— TASK PROMPT —
Using the data below, please return every line exactly as given.

— TASK MATERIAL —
• • • • •
LC-ωPBE-D3(BJ)/SMD//B3LYP-D4 gives the aqueous cleavage of the Si-O bond of SiF-O at a corner of the cage Si4O6, whose other corners bear H (a cluster model of SiO2) by acid hydrolysis with H3O⁺ (3 additional explicit water molecules, 1 M etchant, associative mechanism) (remark: this method missed its lab check; probably too high, as the hydronium must stay beside the bond) a Gibbs free energy of activation ΔG‡ at 25 °C for the greatest climb from the reactants or any previously reached minimum of 64.3 kJ/mol and a common logarithm of the transition-state theory (TST) rate per bond per second in 1 molar etchant at 25 °C of 1.5.
ωB97M-V/C-PCM//B3LYP-D4 gives the aqueous cleavage of the Si-N bond of Si(OH)3-NH2 (a cluster model of silicon nitride) by H3PO4 (1 further explicit water, etchant at 1 mol/L, associative path) (remark: this method missed its lab check; ωB97M-V's Si-N barriers are far below those from measured etch rates) a Gibbs free energy of activation ΔG‡ at 25 °C for the greatest climb from the reactants or any previously reached minimum of 17.7 kJ/mol and a common logarithm of the transition-state theory (TST) rate per bond per second in 1 molar etchant at 25 °C of 9.7.
r2SCAN-D4/SMD//B3LYP-D4 gives the aqueous cleavage of the Si-P bond of SiH2(OH)-PH2 (a cluster model of phosphorus-doped silicon) by HF (3 further explicit waters, etchant at 1 mol/L, an alternative to the lowest path found, associative path) (remark: this method missed its lab check) a Gibbs free energy of activation ΔG‡ at 25 °C for the greatest climb from the reactants or any previously reached minimum of 49.7 kJ/mol.
PBE0-D3(BJ)/SMD//B3LYP-D4 predicts that the aqueous cleavage of the Si-F bond of Si(OSiH3)3-F (a cluster model of fluorinated SiO2) by water (3 additional explicit water molecules, pure water, associative mechanism) (remark: this method missed its lab check) has a Gibbs free energy of activation ΔG‡ at 25 °C for the greatest climb from the reactants or any previously reached minimum of 65.5 kJ/mol and a log10 of the Eyring rate constant per bond (s⁻¹) in pure water at 25 °C of 1.3.
DLPNO-CCSD(T)/CBS//B3LYP-D4 plus ωB97M-V/SMD solvation predicts that the aqueous-phase reaction of HF with SiH2(OH)-SiH3 (Si cluster model) that breaks the Si-Si bond (3 additional explicit water molecules, 1 M etchant, associative mechanism) (remark: this method missed its lab check) has a Gibbs free energy of activation ΔG‡ at 25 °C for the greatest climb from the reactants or any previously reached minimum of 94.9 kJ/mol and a common logarithm of the transition-state theory (TST) rate per bond per second in 1 molar etchant at 25 °C of -3.8.
ωB97M-V/C-PCM//B3LYP-D4 gives Ge-Si bond breaking by HF2⁻(aq) in SiGe modeled as a GeH(OH)2-SiH3 cluster (extra explicit H2O: 3, etchant: 1 mol/L, pathway: direct, no adduct) (remark: this method missed its lab check; ωB97M-V's barriers for Ge and SiGe are far above those from measured etch rates) a Gibbs free energy of activation ΔG‡ at 25 °C for the greatest climb from the reactants or any previously reached minimum of 138.9 kJ/mol and a common logarithm of the transition-state theory (TST) rate per bond per second in 1 molar etchant at 25 °C of -11.5.
ωB97M-V/C-PCM//B3LYP-D4 gives the aqueous cleavage of the Si-O bond of Si(OSiH3)2(CH3)-OSiH3 (a cluster model of a low-k organosilicate) by OH⁻ (3 further explicit waters, etchant at 1 mol/L, associative path) (remark: this method missed its lab check) a Gibbs free energy of activation ΔG‡ at 25 °C for the greatest climb from the reactants or any previously reached minimum of 54.4 kJ/mol and a common logarithm of the transition-state theory (TST) rate per bond per second in 1 molar etchant at 25 °C of 3.3.
ωB97M-V/SMD//B3LYP-D4 predicts that the Ga-N bond-breaking step in wet etching by aqueous HF2⁻ (with GaN in alkali modeled as the [Ga(OH)3-NH2]⁻ cluster) (pathway with the entering group first bound to the metal, at 1 M etchant with 3 more explicit waters) (remark: this method missed its lab check; continuum solvation is poor at so high a charge; the metal has fewer neighbors than in many solids, so may react far more easily than its film; the metal may hold too few waters; ωB97M-V's barriers on metals are below measured ones) has a Gibbs free energy of activation ΔG‡ at 25 °C for the greatest climb from the reactants or any previously reached minimum of 15.9 kJ/mol and a common logarithm of the transition-state theory (TST) rate per bond per second in 1 molar etchant at 25 °C of 10.0.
• • • • •
— WRITTEN ANSWER —
LC-ωPBE-D3(BJ)/SMD//B3LYP-D4 gives the aqueous cleavage of the Si-O bond of SiF-O at a corner of the cage Si4O6, whose other corners bear H (a cluster model of SiO2) by acid hydrolysis with H3O⁺ (3 additional explicit water molecules, 1 M etchant, associative mechanism) (remark: this method missed its lab check; probably too high, as the hydronium must stay beside the bond) a Gibbs free energy of activation ΔG‡ at 25 °C for the greatest climb from the reactants or any previously reached minimum of 64.3 kJ/mol and a common logarithm of the transition-state theory (TST) rate per bond per second in 1 molar etchant at 25 °C of 1.5.
ωB97M-V/C-PCM//B3LYP-D4 gives the aqueous cleavage of the Si-N bond of Si(OH)3-NH2 (a cluster model of silicon nitride) by H3PO4 (1 further explicit water, etchant at 1 mol/L, associative path) (remark: this method missed its lab check; ωB97M-V's Si-N barriers are far below those from measured etch rates) a Gibbs free energy of activation ΔG‡ at 25 °C for the greatest climb from the reactants or any previously reached minimum of 17.7 kJ/mol and a common logarithm of the transition-state theory (TST) rate per bond per second in 1 molar etchant at 25 °C of 9.7.
r2SCAN-D4/SMD//B3LYP-D4 gives the aqueous cleavage of the Si-P bond of SiH2(OH)-PH2 (a cluster model of phosphorus-doped silicon) by HF (3 further explicit waters, etchant at 1 mol/L, an alternative to the lowest path found, associative path) (remark: this method missed its lab check) a Gibbs free energy of activation ΔG‡ at 25 °C for the greatest climb from the reactants or any previously reached minimum of 49.7 kJ/mol.
PBE0-D3(BJ)/SMD//B3LYP-D4 predicts that the aqueous cleavage of the Si-F bond of Si(OSiH3)3-F (a cluster model of fluorinated SiO2) by water (3 additional explicit water molecules, pure water, associative mechanism) (remark: this method missed its lab check) has a Gibbs free energy of activation ΔG‡ at 25 °C for the greatest climb from the reactants or any previously reached minimum of 65.5 kJ/mol and a log10 of the Eyring rate constant per bond (s⁻¹) in pure water at 25 °C of 1.3.
DLPNO-CCSD(T)/CBS//B3LYP-D4 plus ωB97M-V/SMD solvation predicts that the aqueous-phase reaction of HF with SiH2(OH)-SiH3 (Si cluster model) that breaks the Si-Si bond (3 additional explicit water molecules, 1 M etchant, associative mechanism) (remark: this method missed its lab check) has a Gibbs free energy of activation ΔG‡ at 25 °C for the greatest climb from the reactants or any previously reached minimum of 94.9 kJ/mol and a common logarithm of the transition-state theory (TST) rate per bond per second in 1 molar etchant at 25 °C of -3.8.
ωB97M-V/C-PCM//B3LYP-D4 gives Ge-Si bond breaking by HF2⁻(aq) in SiGe modeled as a GeH(OH)2-SiH3 cluster (extra explicit H2O: 3, etchant: 1 mol/L, pathway: direct, no adduct) (remark: this method missed its lab check; ωB97M-V's barriers for Ge and SiGe are far above those from measured etch rates) a Gibbs free energy of activation ΔG‡ at 25 °C for the greatest climb from the reactants or any previously reached minimum of 138.9 kJ/mol and a common logarithm of the transition-state theory (TST) rate per bond per second in 1 molar etchant at 25 °C of -11.5.
ωB97M-V/C-PCM//B3LYP-D4 gives the aqueous cleavage of the Si-O bond of Si(OSiH3)2(CH3)-OSiH3 (a cluster model of a low-k organosilicate) by OH⁻ (3 further explicit waters, etchant at 1 mol/L, associative path) (remark: this method missed its lab check) a Gibbs free energy of activation ΔG‡ at 25 °C for the greatest climb from the reactants or any previously reached minimum of 54.4 kJ/mol and a common logarithm of the transition-state theory (TST) rate per bond per second in 1 molar etchant at 25 °C of 3.3.
ωB97M-V/SMD//B3LYP-D4 predicts that the Ga-N bond-breaking step in wet etching by aqueous HF2⁻ (with GaN in alkali modeled as the [Ga(OH)3-NH2]⁻ cluster) (pathway with the entering group first bound to the metal, at 1 M etchant with 3 more explicit waters) (remark: this method missed its lab check; continuum solvation is poor at so high a charge; the metal has fewer neighbors than in many solids, so may react far more easily than its film; the metal may hold too few waters; ωB97M-V's barriers on metals are below measured ones) has a Gibbs free energy of activation ΔG‡ at 25 °C for the greatest climb from the reactants or any previously reached minimum of 15.9 kJ/mol and a common logarithm of the transition-state theory (TST) rate per bond per second in 1 molar etchant at 25 °C of 10.0.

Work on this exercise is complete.